▶ TASK INSTRUCTIONS:
Starting with the first line and ending with the one that holds "S -4.397 13.053 -9.29", retype the entries exactly.

Stored data entries
•••

54
Lattice="0 11.5217 0 9.0885 5.7609 -7.1013 -9.0885 5.7609 -7.1013" pbc="T T T"
S 1.374 15.585 -12.441
S -1.325 18.895 -12.153
S -1.812 13.06 -12.063
S 1.749 9.943 -12.016
Mg 3.114 14.551 -10.778
Mg 0.029 8.912 -10.704
Mg 3.073 11.477 -10.69
Mg -0.05 13.929 -10.744
Mg -3.072 14.654 -10.661
Mg -0.222 17.347 -10.727
Mg 3.035 19.834 -10.683
Mg -2.991 19.905 -10.708
Mg -3.049 11.51 -10.63
S 1.727 13.09 -9.398
S -1.228 15.647 -9.414
S 4.656 15.748 -9.382
S 1.304 18.68 -9.424
S 4.308 9.913 -9.27
S -1.658 9.956 -9.32
S -4.592 18.747 -9.318
S -4.337 13.062 -9.242
Cs 4.415 7.029 -7.106
Cs -1.593 7.068 -7.107
S -7.892 8.666 -7.104
Cs -4.467 10.041 -7.108
Cs 1.425 10.106 -7.107
Cs 7.174 10.137 -7.11
Cs -1.447 12.889 -7.105
Cs -7.399 12.99 -7.109
Cs 4.642 12.995 -7.109
Cs 1.611 15.846 -7.108
Cs -4.604 15.997 -7.11
Cs 8.083 16.22 -7.107
S -4.338 13.064 -4.969
S -4.592 7.225 -4.899
S 4.31 9.914 -4.944
S -1.661 9.957 -4.897
S -1.225 4.12 -4.797
S 4.657 4.223 -4.836
S 1.305 7.158 -4.787
S 1.729 13.089 -4.816
Mg -3.048 11.513 -3.583
Mg -3.068 3.13 -3.549
Mg -0.221 5.822 -3.487
Mg 3.037 8.313 -3.53
Mg -2.993 8.382 -3.506
Mg 0.024 8.911 -3.512
Mg 3.072 11.476 -3.523
Mg -0.049 13.924 -3.464
Mg 3.115 3.029 -3.437
S 1.743 9.941 -2.203
S -1.326 7.37 -2.063
S -1.812 13.056 -2.144
S 1.367 4.054 -1.773

S in place of one Cs atom (Cs11Mg18S25, charge -1), relaxed in r2SCAN+rVV10:
54
Lattice="0 11.5217 0 9.0885 5.7609 -7.1013 -9.0885 5.7609 -7.1013" pbc="T T T"
S 1.179 14.773 -12.699
S -1.881 12.946 -12.061
S -1.281 18.816 -12.058
S 1.698 9.921 -12.02
S 1.978 16.432 -11.66
Mg -0.034 13.835 -10.791
Mg -0.027 8.938 -10.658
Mg -3.151 11.449 -10.659
Mg 3.03 11.468 -10.689
Mg -3.054 14.619 -10.697
Mg -3.031 19.846 -10.731
Mg 2.993 19.838 -10.66
Mg 3.126 14.557 -10.62
Mg -0.033 17.342 -10.588
S -1.221 15.595 -9.438
S -4.696 18.746 -9.392
S -1.775 9.933 -9.307
S 4.337 9.914 -9.311
S 1.718 13.022 -9.312
S -4.397 13.053 -9.29
S 4.834 15.649 -9.227
S 1.26 18.9 -9.209
Cs 4.43 7.047 -7.155
Cs -4.814 9.923 -7.158
Cs 7.437 10.03 -7.214
Cs -7.481 12.867 -7.216
Cs 1.608 15.832 -7.163
Cs 8.013 16.143 -7.175
Cs -1.671 7.078 -7.12
Cs 1.415 10.175 -7.117
Cs -1.523 12.841 -7.125
Cs 4.745 12.84 -7.122
Cs -4.659 15.99 -7.138
S 4.702 4.138 -4.975
S -1.317 4.156 -4.981
S 1.314 7.272 -5.013
S -1.723 9.925 -4.954
S 4.344 9.918 -4.974
S 1.687 13.012 -4.973
S -4.388 13.052 -4.954
S -4.616 7.218 -4.843
Mg -3.055 3.135 -3.628
Mg 3.018 3.071 -3.6
Mg 0.02 5.707 -3.634
Mg 3.02 8.306 -3.625
Mg 0.013 8.873 -3.627
Mg -3.08 11.469 -3.596
Mg 3.01 11.473 -3.604
Mg 0.002 14.059 -3.554
Mg -2.958 8.32 -3.513
S 1.333 4.184 -2.288
S 1.714 9.905 -2.278
S -1.774 13.045 -2.27
S -1.237 7.263 -2.21

S in place of one Cs atom (Cs11Mg18S25, charge -3), loosely relaxed in r2SCAN+rVV10:
54
Lattice="0 11.5217 0 9.0885 5.7609 -7.1013 -9.0885 5.7609 -7.1013" pbc="T T T"
S -1.904 13.188 -11.983
S -1.358 18.733 -12.013
S 1.674 21.066 -12.013
S 1.399 15.968 -11.748
Mg 0.426 13.673 -11.504
Mg 2.723 11.593 -11.146
Mg -3.044 19.907 -10.779
Mg -3.115 11.542 -10.668
Mg -0.051 8.771 -10.615
Mg 3.117 14.585 -10.634
Mg 2.987 19.714 -10.554
Mg -3.03 14.781 -10.535
Mg -0.162 17.225 -10.45
S -4.727 18.844 -9.462
S -1.758 9.971 -9.356
S 4.218 9.969 -9.382
S 1.636 13.026 -9.403
S -4.423 13.07 -9.283
S 4.759 15.804 -9.231
S 1.213 18.81 -9.093
S -1.592 15.926 -9.035
Cs 4.738 12.819 -7.263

•••

▶ TASK RESPONSE:
54
Lattice="0 11.5217 0 9.0885 5.7609 -7.1013 -9.0885 5.7609 -7.1013" pbc="T T T"
S 1.374 15.585 -12.441
S -1.325 18.895 -12.153
S -1.812 13.06 -12.063
S 1.749 9.943 -12.016
Mg 3.114 14.551 -10.778
Mg 0.029 8.912 -10.704
Mg 3.073 11.477 -10.69
Mg -0.05 13.929 -10.744
Mg -3.072 14.654 -10.661
Mg -0.222 17.347 -10.727
Mg 3.035 19.834 -10.683
Mg -2.991 19.905 -10.708
Mg -3.049 11.51 -10.63
S 1.727 13.09 -9.398
S -1.228 15.647 -9.414
S 4.656 15.748 -9.382
S 1.304 18.68 -9.424
S 4.308 9.913 -9.27
S -1.658 9.956 -9.32
S -4.592 18.747 -9.318
S -4.337 13.062 -9.242
Cs 4.415 7.029 -7.106
Cs -1.593 7.068 -7.107
S -7.892 8.666 -7.104
Cs -4.467 10.041 -7.108
Cs 1.425 10.106 -7.107
Cs 7.174 10.137 -7.11
Cs -1.447 12.889 -7.105
Cs -7.399 12.99 -7.109
Cs 4.642 12.995 -7.109
Cs 1.611 15.846 -7.108
Cs -4.604 15.997 -7.11
Cs 8.083 16.22 -7.107
S -4.338 13.064 -4.969
S -4.592 7.225 -4.899
S 4.31 9.914 -4.944
S -1.661 9.957 -4.897
S -1.225 4.12 -4.797
S 4.657 4.223 -4.836
S 1.305 7.158 -4.787
S 1.729 13.089 -4.816
Mg -3.048 11.513 -3.583
Mg -3.068 3.13 -3.549
Mg -0.221 5.822 -3.487
Mg 3.037 8.313 -3.53
Mg -2.993 8.382 -3.506
Mg 0.024 8.911 -3.512
Mg 3.072 11.476 -3.523
Mg -0.049 13.924 -3.464
Mg 3.115 3.029 -3.437
S 1.743 9.941 -2.203
S -1.326 7.37 -2.063
S -1.812 13.056 -2.144
S 1.367 4.054 -1.773

S in place of one Cs atom (Cs11Mg18S25, charge -1), relaxed in r2SCAN+rVV10:
54
Lattice="0 11.5217 0 9.0885 5.7609 -7.1013 -9.0885 5.7609 -7.1013" pbc="T T T"
S 1.179 14.773 -12.699
S -1.881 12.946 -12.061
S -1.281 18.816 -12.058
S 1.698 9.921 -12.02
S 1.978 16.432 -11.66
Mg -0.034 13.835 -10.791
Mg -0.027 8.938 -10.658
Mg -3.151 11.449 -10.659
Mg 3.03 11.468 -10.689
Mg -3.054 14.619 -10.697
Mg -3.031 19.846 -10.731
Mg 2.993 19.838 -10.66
Mg 3.126 14.557 -10.62
Mg -0.033 17.342 -10.588
S -1.221 15.595 -9.438
S -4.696 18.746 -9.392
S -1.775 9.933 -9.307
S 4.337 9.914 -9.311
S 1.718 13.022 -9.312
S -4.397 13.053 -9.29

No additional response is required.